REQUIRED WORK:
Repeat exactly the lines from the first line of the records through the line containing "Q: What does HSE06", and nothing more.

= Beginning of Section =

DFT results

Q: What does detailed balance with unit sticking on rev-vdW-DF2 give for RhCl(PF3)2 on MnP-type RhSi(011), Si-terminated, in the b < a < c axis setting (remark: this method missed its lab check on binding energies)?
A: The base-10 logarithm of the desorption rate constant in s⁻¹ at 200 °C is -22.0, the base-10 logarithm of the desorption rate constant in s⁻¹ at 300 °C is -15.1 and the base-10 logarithm of the desorption rate constant in s⁻¹ at 400 °C is -10.3.

Task: estimate the rev-vdW-DF2 on r2SCAN+rVV10 geometries result for one Kr atom in hydrogenated a-C containing 36 atom % H (C96H54 supercell) (remark: not checked against measurements; the glass is a bond-switching model).
Answer: solution energy at the most stable site (relative to the free gas, negative if bound, median of 5 cells) -0.26 eV

Q: What does HSE06 ΔSCF on r2SCAN+rVV10 geometries give for a surface Zn atom (bonded to 3 O, and to Cl of the adsorbate; 0.1 Å above the adsorbate-free surface's top heavy atom; one of 4 alike) beside the adsorbed product of the step HfCl3* → HfCl2* + Cl* (earlier: HfCl4 dissociates at its bond to Cl) on bare (10-10) facet of hexagonal wurtzite ZnO (coverage 0.75 per nm²) (remark: its lab check passed, but had no case like this; the product may have lower forms)?
A: The zinc 2p3/2 core-electron binding energy shift (ΔCEBE) from the same level in the substrate is 0.68 eV.

Q: What does transition-state theory on optB88-vdW//r2SCAN+rVV10 give for the reaction C7H5O2* + H* → PhCOOH at a full inhibitor layer of benzoic acid (bound by PhCOOH + NH2* → C7H5O2* + NH3; 4.3 per nm²) on amorphous Si3N4 with 4.3 NH2 and 4.3 NH per nm² (1.16 nm² cell) (remark: r2SCAN+rVV10 missed its lab check on layers' densities and losses; its edge-sharing tetrahedra may be unusually reactive; one patch of a glass that a learned potential made; other bonds change too; the slab has a lower form)?
A: The Arrhenius-form activation energy for release of the gaseous product from the surface at 250 °C is 1.22 eV and the log10 of the first-order rate constant for desorption of the gaseous product in s⁻¹ at 250 °C is 6.2.

Q: What does r2SCAN give for Fe on Al's site at the prismatic stacking fault on (11-20) in AlN (P63mc) (with a shift of 1/2[1-101], charge 0) (remark: not checked against measurements)?
A: The segregation energy at the site closest to the fault plane (negative = bound) is -0.179 eV.

Task: estimate the HSE06 (partly with r2SCAN force constants) + T-matrix and Boltzmann transport result for interstitial Cu in α-Al2O3 (R-3c) (charge +1, no free-carrier scattering, 1e20 defects/cm³, averaged over directions) (remark: the same calculation in r2SCAN missed its lab check on dopants that give free carriers; the defect's scattering is probably a little low).
Answer: relative reduction in κph (300 K) 24 % and defect contribution to the thermal resistivity at 300 K 8.4 m K/kW

Q: What does harmonic transition-state theory on rev-vdW-DF2 give for the reaction AlF3* → AlF2* + F* on Al-terminated γ-TiAl(110) (remark: this method missed its lab check on barriers)?
A: The decadic logarithm of the forward rate coefficient in s⁻¹ at 200 °C is 5.8, the decadic logarithm of the forward rate coefficient in s⁻¹ at 300 °C is 7.1, the decadic logarithm of the forward rate coefficient in s⁻¹ at 400 °C is 8.0, the log10 of the backward rate constant in site⁻¹ s⁻¹ at 300 °C and unit coverages is 10.9 and the common logarithm of the reaction probability per molecule striking the surface from the gas at 300 °C is 0.0.

Task: estimate the r2SCAN result for an O atom (bonded to 1 In, 1 Ga and 1 Zn; 2.73 Å from the defect) at interstitial H (charge -1; as H on metal; nearest metals Zn at 1.6 Å, In at 2.1 Å, Zn at 2.6 Å, Zn at 2.7 Å and Zn at 3.1 Å) in amorphous In-Ga-Zn oxide (In:Ga:Zn = 3:1:2) (remark: such values missed their lab check; a learned potential made the glass; usually not the lowest form at this charge).
Answer: ¹⁷O quadrupolar coupling constant C_Q 4.26 MHz and EFG asymmetry parameter η 0.47

Q: What does B2GP-PLYP-D3(BJ)//ωB97X-D3(BJ) give for the gas-phase dissociative electron attachment e⁻ + ScMe2(OH) → ScMe2 + OH⁻ (remark: not checked against measurements)?
A: The thermodynamic threshold (T = 0 K) is 3.85 eV.

Q: What does LAK on r2SCAN geometries give for an O atom (bonded to 1 Ga and 2 Zn; 3.24 Å from the defect) at interstitial H (charge +1; as a hydroxyl; nearest metals In at 2.5 Å, Ga at 2.6 Å, Ga at 2.7 Å, Zn at 2.7 Å and In at 3.0 Å) in a-InGaZnO4 (remark: such values missed their lab check; a learned potential made the glass)?
A: The ¹⁷O quadrupolar coupling constant C_Q is 4.50 MHz.

Task: estimate the PBEsol + Landauer transport result for 3 atomic planes of B1 TaN(111), Ta-terminated, between CsCl-type RuAl(110) electrodes (listed from the bottom up, matched at 8:12:8 surface cells, strained by up to 3%, each crystal's close-packed rows turned from the last one's by 7° then 7°) (remark: the same calculation in r2SCAN missed its lab check on sharp joins of pure metals; an idealized interface).
Answer: AR 2.59 fΩ m², ⟨R⟩, average electron reflection probability 77.9 % and Landauer G/A 0.3012 ×10¹⁵ S/m²

Task: estimate the HSE06 on r2SCAN geometries result for a Zn atom (bonded to 4 O; to 3 O without the defect; 3.58 Å from the defect) at interstitial H (charge -1; as H on metal; nearest metals In at 1.8 Å, In at 1.9 Å, Zn at 3.1 Å, In at 3.3 Å and Ga at 3.3 Å) in amorphous In-Ga-Zn oxide (In:Ga:Zn = 4:1:1) (remark: such values missed their lab check; a learned potential made the glass; usually not the lowest form at this charge).
Answer: C_Q (e²qQ/h) of ⁶⁷Zn -18.4 MHz

Task: estimate the r2SCAN+rVV10 + transition-state theory with a kT/h prefactor result for Si dangling bond back-bonded to two N and one O near the Si4O5N2/Si(001) interface (1.9 Å into the amorphous Si4O5N2 from interface 1, total charge 0, reaction: Si-H + H′2 → Si-H′ + HH′) (remark: one path at one site in one model; not checked against measurements).
Answer: lg(kf/s⁻¹), ZPE-corrected, at 125 °C -22.4, lg(kf/s⁻¹), ZPE-corrected, at 400 °C -7.8, zero-point-corrected log10 of the reverse reaction rate in s⁻¹ at 125 °C -22.8 and zero-point-corrected log10 of the reverse reaction rate in s⁻¹ at 400 °C -8.0

Q: What does r2SCAN molecular dynamics give for one impact of a neutral 15 eV Ar atom on fluorinated (-111) surface of monoclinic HfO2 with 18.3 fluorine atoms per square nanometer (incident along the normal, aimed at a point 0.1 Å from the highest Hf atom, on a line that passes 0.54 Å from F 1.8 Å above the top and 0.10 Å from Hf at the top, slab at 0 K, depths below the host's highest atom, negative above it) (remark: the total energy wasn't well conserved; one trajectory, not a mean)?
A: The projectile kinetic energy at 1.3 fs is 15.01 eV, the projectile kinetic energy at 8.9 fs is 14.87 eV, the projectile kinetic energy at 16.7 fs is 13.20 eV, the projectile kinetic energy at 23.8 fs is 7.54 eV, the projectile kinetic energy at 28 fs is 4.44 eV and the projectile kinetic energy at 44.1 fs is 2.80 eV.

Task: estimate the CCSD(T)//ωB97X-D3(BJ) result for the gas-phase dissociative electron attachment e⁻ + Rh(CNMe) → Rh⁻ + CNMe (CNMe: methyl isocyanide) (remark: not checked against measurements; some of this molecule's thresholds have a large triples correction; an atom's spin-orbit lowering may be too small).
Answer: thermodynamic threshold (T = 0 K) 1.01 eV

Task: estimate the r2SCAN+rVV10 result for the reaction Si-O + HBr → Si-Br + H-O of one molecule with one Si-O bond in organosilicate glass (SiCOH) with CH2 as a quarter of its bridges (modelled as Si32C16O48H32) (at one 1.62 Å bond picked for a low product, with the attacked Si bonded to 4 O, and the leaving O to 2 Si at an angle of 131° to the bond) (remark: the glass is a bond-switching model).
Answer: zero-point contribution to the precursor-state energy (referenced to the gas-phase molecule and pristine glass) 0.05 eV and ΔZPE of reaction (vs. free molecule + bare glass) 0.14 eV

Task: estimate the HSE06 ΔSCF on r2SCAN+rVV10 geometries result for a C atom (in C4H11O2Si; bonded to 3 H and O) of the adsorbed product of the step O-Si(nPr)(OMe)2* + H2O → O-Si(nPr)(OH)(OMe)* + MeOH (earlier: Si(nPr)(OMe)3 binds at O-H and loses OMe as MeOH) on OH-terminated α-cristobalite SiO2(101) bearing 4.9 single Si–OH groups per square nanometer (coverage 0.61 per nm²) (remark: not checked against measurements; the product may have lower forms).
Answer: core-level C 1s binding-energy shift (relative to C bonded to 3 H and O in gaseous Si(nPr)(OMe)3) -0.20 eV

Task: estimate the r2SCAN+rVV10 result for planar-constrained hexagonal h-AlN with 16.7% of the cations replaced by Y (clamped to the wurtzite phase's (0001) plane at +3% biaxial strain, one quasi-random Al40Y8N48 cell).
Answer: effective coordination number of Al 3.8, average bond length lav of Al 1.909 Å, effective coordination number of Y 4.7, average bond length lav of Y 2.197 Å, effective coordination number of N 3.7 and average bond length lav of N 1.929 Å

Q: What does r2SCAN+rVV10 give for the reaction MoO2Cl2 → MoO2Cl* + Cl* at a full inhibitor layer of butylamine (bound by BuNH2 → C4H10N* + ½ H2; 5.9 per nm²) on clean (110) facet of Mo (1.54 nm² cell) (remark: not checked against measurements; the inhibitors move aside, over an unknown barrier)?
A: The ΔEr for forming the adsorbed products from the non-interacting reactants is -3.00 eV.

Task: estimate the HSE06 result for P on Se's site in As2Se3 (C2/m) (on the 4i site with 3 As neighbours at a mean 2.64 Å, with the pure elements as reservoirs) (remark: not checked against measurements).
Answer: defect formation energy with EF halfway between the VBM and CBM 0.59 eV, equilibrium charge state for a mid-gap Fermi level -1 e, charge-state +1 formation energy (EF at the VB maximum) 0.65 eV and charge-state -1 formation energy (EF at the VB maximum) 1.10 eV

Task: estimate the rev-vdW-DF2 result for solid Zr(C5H5)2(CH6B)2 (CH6B has SMILES [BH3-]C) (molecular crystal, space group Pna21, 4 formula units per primitive cell) (remark: this method missed its lab check on differences between like compounds; this functional's sublimation energies depend on the pseudopotentials).
Answer: sublimation energy excluding zero-point and thermal contributions 125.1 kJ mol⁻¹, sublimation enthalpy at 298 K from the static energy with a −2RT correction 120.2 kJ mol⁻¹, static sublimation energy without molecular relaxation 130.7 kJ mol⁻¹ and negative of the intramolecular strain energy in the crystal -5.6 kJ mol⁻¹

Q: What does PBEsol (partly with r2SCAN force constants) + T-matrix and Boltzmann transport give for P on C's site in 3C-SiC (F-43m) (charge +1, no free-carrier scattering) (remark: the same calculation in r2SCAN missed its lab check on dopants that give free carriers; the defect's scattering is probably a little low; may not be converged in the phonon mesh)?
A: The κph (T = 300 K, n_def = 1 × 10¹⁷ cm⁻³) is 482 W m⁻¹ K⁻¹, the κ_lat(300 K) at a defect concentration of 1×10¹⁸ cm⁻³ is 476 W m⁻¹ K⁻¹, the lattice thermal conductivity at 300 K for a defect concentration of 1 × 10¹⁹ cm⁻³ is 434 W m⁻¹ K⁻¹, the lattice thermal conductivity at 300 K for a defect concentration of 1 × 10²⁰ cm⁻³ is 300 W m⁻¹ K⁻¹ and the phonon heat conductivity for 1 × 10²¹ defects per cubic centimeter at 300 K is 157 W m⁻¹ K⁻¹.

Q: What does PBEsol on r2SCAN+rVV10 geometries give for RP-phase Ba3Hf2O7 (stress-free, space group I4/mmm, the ideal Ruddlesden-Popper cell's axes a ≤ b) (remark: not checked against measurements)?
A: The site-averaged aa component of the O Born effective charge tensor is -2.78 e, the mean O BEC along b is -2.78 e and the average dynamical effective charge of oxygen in the c direction is -2.78 e.

Task: estimate the ωB97M-V without VV10//ωB97X-D3(BJ) result for gaseous AlCl2(OH2) (name: aquadichloroaluminium).
Answer: permanent dipole moment (PDM) 4.00 D

Q: What does RPBE give for Cl at the Σ5 (001) twist grain boundary in fcc Rh (1.38 solute atoms per nm²) (remark: the same calculation in r2SCAN missed its lab check)?
A: The strongest-binding-site segregation energy, relative to the most stable site in bulk Rh (negative if bound) is -1.39 eV.

Q: What does PBEsol give for zinc blende AlN with Ca on 12.5% of the cation sites and Si on 12.5% of the cation sites (stress-free, one quasi-random Al36Ca6Si6N48 cell) (remark: not checked against measurements)?
A: The a is 4.449 Å.

Task: estimate the HSE06 on r2SCAN+rVV10 geometries result for an unsupported 4-cation-layer Hf0.5Zr0.5O2 (100) slab cleaved from the tetragonal P42/nmc phase (indexed on a 3.6 × 3.6 × 5.2 Å cell, Hf and Zr in alternate planes, bare) (remark: not checked against measurements; the film left that phase as it relaxed, and what it became depends on the search).
Answer: slab energy in excess of the bulk crystal divided by the total area of both surfaces 1.092 J m⁻², energy with respect to the bulk monoclinic (P21/c) phase 756.6 meV per cation and magnitude of the vacuum-level step across the film 0.00 eV

Q: What does PBE0-D3(BJ) give for the gas-phase reaction GeHEt3 → GeHEt2 + Et?
A: The reactant Ge-C distance to the leaving group is 1.960 Å, the cumulative Wiberg-Mayer bond order of the leaving ligand to the remaining fragment is 0.91, the relaxed force constant of the dissociating bond is 247 N/m, the net charge on the dissociating ligand in the undissociated reactant from Bader analysis is -0.38 e and the vertical electronic dissociation energy (unrelaxed fragments) is 354 kJ mol⁻¹.

Q: What does transition-state theory with Eckart tunneling on PBE0-D3(BJ)//ωB97X-D3(BJ) give for the GeCl + SiH3Cl abstraction channel of the gas-phase GeCl2 + SiH3 reaction (remark: overstated, as the saddle lies below the reactants)?
A: The log10 of the high-pressure-limit rate constant (cm³ molecule⁻¹ s⁻¹) at 100 °C is -9.4, the log10 of the high-pressure-limit rate constant (cm³ molecule⁻¹ s⁻¹) at 200 °C is -9.4, the log10 of the high-pressure-limit rate constant (cm³ molecule⁻¹ s⁻¹) at 300 °C is -9.6 and the log10 of the high-pressure-limit rate constant (cm³ molecule⁻¹ s⁻¹) at 400 °C is -10.0.

Q: What does r2SCAN-D4//ωB97X-D3(BJ) give for dissociative electron capture by gaseous MoO2Cl2(AsH3) to form the MoO2Cl2⁻ anion and neutral AsH3 (remark: not checked against measurements)?
A: The thermodynamic threshold (T = 0 K) is -2.38 eV.

Q: What does PBE0-D3(BJ)//ωB97X-D3(BJ) give for the gas-phase reaction CH3C(O)OH + Si(NH2)(OSiH3)3 → NH3 + Si(OSiH3)3(OC(O)(CH3)) (second reactant: a molecular model of an amino group on oxide; surface modeled: silicon oxynitride) (remark: not checked against measurements)?
A: The enthalpy change of the reaction at 298 K is -39.5 kJ mol⁻¹.

Task: estimate the HSE06 result for O-site Se in baddeleyite (O2Zr) (in its lowest form at each charge) (remark: not checked against measurements).
Answer: ε(0/−) − Ev 5.04 eV, shift per unit pressure of the (0/-1) defect level measured from the valence band edge, ET − EV 12 meV/GPa and pressure coefficient of the depth of the (0/-1) charge transition level below the conduction band edge -16 meV/GPa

= End of Section =

EXERCISE RESULT:
DFT results

Q: What does detailed balance with unit sticking on rev-vdW-DF2 give for RhCl(PF3)2 on MnP-type RhSi(011), Si-terminated, in the b < a < c axis setting (remark: this method missed its lab check on binding energies)?
A: The base-10 logarithm of the desorption rate constant in s⁻¹ at 200 °C is -22.0, the base-10 logarithm of the desorption rate constant in s⁻¹ at 300 °C is -15.1 and the base-10 logarithm of the desorption rate constant in s⁻¹ at 400 °C is -10.3.

Task: estimate the rev-vdW-DF2 on r2SCAN+rVV10 geometries result for one Kr atom in hydrogenated a-C containing 36 atom % H (C96H54 supercell) (remark: not checked against measurements; the glass is a bond-switching model).
Answer: solution energy at the most stable site (relative to the free gas, negative if bound, median of 5 cells) -0.26 eV

Q: What does HSE06 ΔSCF on r2SCAN+rVV10 geometries give for a surface Zn atom (bonded to 3 O, and to Cl of the adsorbate; 0.1 Å above the adsorbate-free surface's top heavy atom; one of 4 alike) beside the adsorbed product of the step HfCl3* → HfCl2* + Cl* (earlier: HfCl4 dissociates at its bond to Cl) on bare (10-10) facet of hexagonal wurtzite ZnO (coverage 0.75 per nm²) (remark: its lab check passed, but had no case like this; the product may have lower forms)?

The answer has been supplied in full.